[HOW TO COMPLETE THIS TASK] Could you give the number of lines in the entries below that contain the word "gives"? Only the number is wanted.

[Dataset entries]
tetragonal NdGe2O4I [P4/mmm, no. 123] was studied in ML-HSE06 hybrid DFT, where its normal-incidence reflectivity from ε<sub>∞</sub> equals 0.145. rhombohedral barium zirconium borate [No. 167] was studied in ML-HSE06 hybrid DFT, where its normal-incidence reflectivity from ε<sub>∞</sub> equals 0.076. Within ML-HSE06 hybrid DFT, triclinic Sr<sub>9</sub>Y<sub>2</sub>Ti<sub>3</sub>O<sub>18</sub> [No. 2] is found to have a normal-incidence reflectivity from ε<sub>∞</sub> of 0.103. Within ML-HSE06 hybrid DFT, cubic ruthenium diselenide [No. 205] is found to have a normal-incidence reflectivity from ε<sub>∞</sub> of 0.329. AgCuIn2S4 [I-4] was studied in ML-r2SCAN and r2SCAN+rVV10, where its normal-incidence reflectivity from ε<sub>∞</sub> equals 0.225. tetragonal silver aluminate [No. 141] was studied in ML-HSE06 hybrid DFT, where its normal-incidence reflectivity from ε<sub>∞</sub> equals 0.128. Within ML-HSE06 hybrid DFT, HoVS4 [I41/amd] is found to have a normal-incidence reflectivity from ε<sub>∞</sub> of 0.189. Within ML-r2SCAN meta-GGA, Sr3La2Zr3Nb12O36 [P1] is found to have a normal-incidence reflectivity from ε<sub>∞</sub> of 0.224. Within ML-r2SCAN and HSE06, monoclinic C<sub>7</sub>H<sub>6</sub>F<sub>2</sub> [No. 14] is found to have a normal-incidence reflectivity from ε<sub>∞</sub> of 0.0555. Within ML-HSE06 hybrid DFT, orthorhombic MnFeF<sub>5</sub> [No. 67] is found to have a normal-incidence reflectivity from ε<sub>∞</sub> of 0.0523. Within ML-HSE06 hybrid DFT, triclinic La<sub>4</sub>Hf<sub>3</sub>O<sub>12</sub> [No. 1] is found to have a normal-incidence reflectivity from ε<sub>∞</sub> of 0.115. tetragonal Ra<sub>3</sub>Sc<sub>2</sub>O<sub>5</sub>F<sub>2</sub> [No. 139] was studied in ML-HSE06 hybrid DFT, where its normal-incidence reflectivity from ε<sub>∞</sub> equals 0.092. triclinic KY<sub>2</sub>ScO<sub>6</sub> [No. 2] was studied in ML-HSE06 hybrid DFT, where its normal-incidence reflectivity from ε<sub>∞</sub> equals 0.080. tetragonal Cr<sub>2</sub>FeTe<sub>2</sub>Se<sub>2</sub> [No. 141] was studied in ML-HSE06 hybrid DFT, where its normal-incidence reflectivity from ε<sub>∞</sub> equals 0.305. BaSr2CaS4 [P2/m] was studied in ML-HSE06 hybrid DFT, where its normal-incidence reflectivity from ε<sub>∞</sub> equals 0.122. Within ML-r2SCAN meta-GGA, monoclinic DyTi<sub>3</sub>F<sub>15</sub> [No. 13] is found to have a normal-incidence reflectivity from ε<sub>∞</sub> of 0.0524. Within ML-HSE06 hybrid DFT, tetragonal TmOCl [No. 129] is found to have a normal-incidence reflectivity from ε<sub>∞</sub> of 0.105. Zn2IrV3O8 [R-3m] was studied in ML-r2SCAN+U and HSE06, where its normal-incidence reflectivity from ε<sub>∞</sub> equals 0.154. Within ML-HSE06 hybrid DFT, hexagonal Cs<sub>2</sub>Al<sub>2</sub>HgTe<sub>7</sub> [No. 186] is found to have a normal-incidence reflectivity from ε<sub>∞</sub> of 0.199. Within ML-HSE06 hybrid DFT, hexagonal HoTa<sub>7</sub>O<sub>19</sub> [No. 188] is found to have a normal-incidence reflectivity from ε<sub>∞</sub> of 0.135. Within ML-HSE06 hybrid DFT, SrS2O7 [P-1] is found to have a normal-incidence reflectivity from ε<sub>∞</sub> of 0.0327. Within ML-HSE06 hybrid DFT, Na2LiN [P212121] is found to have a normal-incidence reflectivity from ε<sub>∞</sub> of 0.124. Within ML-HSE06 hybrid DFT, monoclinic Li<sub>9</sub>Ca<sub>4</sub>Ta<sub>3</sub>Zn<sub>2</sub>O<sub>18</sub> [No. 12] is found to have a normal-incidence reflectivity from ε<sub>∞</sub> of 0.091. Within ML-HSE06 hybrid DFT, Y3HfV6O17 [Cm] is found to have a normal-incidence reflectivity from ε<sub>∞</sub> of 0.153. Within ML-r2SCAN and r2SCAN+rVV10, triclinic BaAg<sub>2</sub>SnSeS<sub>3</sub> [No. 1] is found to have a normal-incidence reflectivity from ε<sub>∞</sub> of 0.187. Within ML-r2SCAN meta-GGA, monoclinic Ga<sub>2</sub>Sn<sub>2</sub>O<sub>5</sub> [No. 15] is found to have a normal-incidence reflectivity from ε<sub>∞</sub> of 0.142. monoclinic CaPtCu<sub>2</sub>O<sub>4</sub> [No. 10] was studied in ML-HSE06 hybrid DFT, where its normal-incidence reflectivity from ε<sub>∞</sub> equals 0.159. Within ML-HSE06 hybrid DFT, monoclinic CaCr<sub>5</sub>As<sub>2</sub>O<sub>13</sub> [No. 4] is found to have a normal-incidence reflectivity from ε<sub>∞</sub> of 0.115. Within ML-HSE06 hybrid DFT, orthorhombic GaMoO<sub>4</sub> [No. 65] is found to have a normal-incidence reflectivity from ε<sub>∞</sub> of 0.161. Within ML-r2SCAN meta-GGA, monoclinic Li<sub>2</sub>P<sub>2</sub>Se<sub>6</sub> [No. 12] is found to have a normal-incidence reflectivity from ε<sub>∞</sub> of 0.191. Within ML-r2SCAN+U and HSE06, triclinic Co<sub>2</sub>FeWO<sub>6</sub> [No. 1] is found to have a normal-incidence reflectivity from ε<sub>∞</sub> of 0.160. orthorhombic Zn<sub>3</sub>In<sub>2</sub>O<sub>6</sub> [No. 26] was studied in ML-r2SCAN meta-GGA, where its normal-incidence reflectivity from ε<sub>∞</sub> equals 0.126.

Neural-network predictions for real and hypothetical materials:

ML-r²SCAN with HSE06's shift predicts that a-Mg0.35Te0.33Al0.32Ox (remark: a learned potential made the glass; this method failed a lab check) has a predicted Tauc gap of 4.08 eV.

ML-r²SCAN with HSE06's shift predicts that a-Ba0.62Ta0.38Ox (remark: a learned potential made the glass; this method failed a lab check) has a predicted Tauc gap of 5.13 eV.

ML-r²SCAN with HSE06's shift predicts that a-Ge–Sb–S (17 at.% Ge, 20 at.% Sb and 63 at.% S) (remark: a learned potential made the glass; this method failed a lab check) has a predicted Tauc gap of 2.20 eV.

ML-r²SCAN with HSE06's shift predicts that a-Al-Si-Hf-O-N (cation ratio Al:Si:Hf = 66:21:13, N/(N+O) = 0.5) (remark: a learned potential made the glass; this method failed a lab check) has a predicted Tauc gap of 4.27 eV.

ML-r²SCAN with HSE06's shift predicts that a-Zn–In–Ti–Se (43 at.% Zn, 19 at.% In, 12 at.% Ti and 26 at.% Se) (remark: a learned potential made the glass; this method failed a lab check) has a predicted Tauc gap of 1.48 eV.

ML-r²SCAN with HSE06's shift gives a-In0.64Ta0.36Ox (remark: a learned potential made the glass; this method failed a lab check) a predicted Tauc gap of 3.61 eV.

ML-r²SCAN with HSE06's shift predicts that a-Hf-Al-O-N (cation ratio Hf:Al = 92:8, N/(N+O) = 0.05) (remark: a learned potential made the glass; this method failed a lab check) has a predicted Tauc gap of 4.72 eV.

ML-r²SCAN with HSE06's shift predicts that amorphous antimony-selenium (20 at.% Sb and 80 at.% Se) (remark: a learned potential made the glass; this method failed a lab check) has a predicted Tauc gap of 1.23 eV.

ML-r²SCAN with HSE06's shift gives amorphous aluminum boron oxide (B/(Al+B) = 0.17) (remark: a learned potential made the glass; this method failed a lab check) a predicted Tauc gap of 5.87 eV.

ML-r²SCAN with HSE06's shift predicts that amorphous N56Bi44 oxide (remark: a learned potential made the glass; this method failed a lab check) has a predicted Tauc gap of 3.83 eV.

ML-r²SCAN with HSE06's shift gives amorphous As6In15Te57Se22 (remark: a learned potential made the glass; this method failed a lab check) a predicted Tauc gap of 0.73 eV.

ML-r²SCAN with HSE06's shift gives a-Hf0.43Zr0.41Al0.16Ox (remark: a learned potential made the glass; this method failed a lab check) a predicted Tauc gap of 5.28 eV.

ML-r²SCAN with HSE06's shift gives a-Ta0.62Al0.34Ti0.04Ox (remark: a learned potential made the glass; this method failed a lab check) a predicted Tauc gap of 4.69 eV.

ML-r²SCAN with HSE06's shift gives amorphous Ti30As13Se57 (remark: a learned potential made the glass; this method failed a lab check) a predicted Tauc gap of 1.68 eV.

ML-r²SCAN with HSE06's shift predicts that a-Mg0.53Al0.32B0.15Ox (remark: a learned potential made the glass; this method failed a lab check) has a predicted Tauc gap of 5.04 eV.

ML-r²SCAN with HSE06's shift predicts that a-Ge–Te–Se (9 at.% Ge, 34 at.% Te and 57 at.% Se) (remark: a learned potential made the glass; this method failed a lab check) has a predicted Tauc gap of 0.95 eV.

ML-r²SCAN with HSE06's shift gives a-Ge–P–Te (25 at.% Ge, 14 at.% P and 61 at.% Te) (remark: a learned potential made the glass; this method failed a lab check) a predicted Tauc gap of 0.50 eV.

ML-r²SCAN with HSE06's shift predicts that amorphous Cu72Li10Y10Mg8 oxide (remark: a learned potential made the glass; this method failed a lab check) has a predicted Tauc gap of 3.40 eV.

ML-r²SCAN with HSE06's shift predicts that amorphous Sn77La9Zn7Si7 oxide (remark: a learned potential made the glass; this method failed a lab check) has a predicted Tauc gap of 2.65 eV.

ML-r²SCAN with HSE06's shift predicts that a-Si0.49Sr0.41Bi0.1Ox (remark: a learned potential made the glass; this method failed a lab check) has a predicted Tauc gap of 4.73 eV.

ML-r²SCAN with HSE06's shift gives a-Zn-Te-O-N (cation ratio Zn:Te = 57:43, N/(N+O) = 0.22) (remark: a learned potential made the glass; this method failed a lab check) a predicted Tauc gap of 3.14 eV.

ML-r²SCAN with HSE06's shift predicts that amorphous Ta44Ca35Mg14W7 oxide (remark: a learned potential made the glass; this method failed a lab check) has a predicted Tauc gap of 4.77 eV.

ML-r²SCAN with HSE06's shift predicts that a-Al0.5Sr0.41Si0.09Ox (remark: a learned potential made the glass; this method failed a lab check) has a predicted Tauc gap of 5.24 eV.

ML-r²SCAN with HSE06's shift gives a-Ta0.55Te0.29Ti0.16Ox (remark: a learned potential made the glass; this method failed a lab check) a predicted Tauc gap of 4.06 eV.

[RESULT BELOW] 9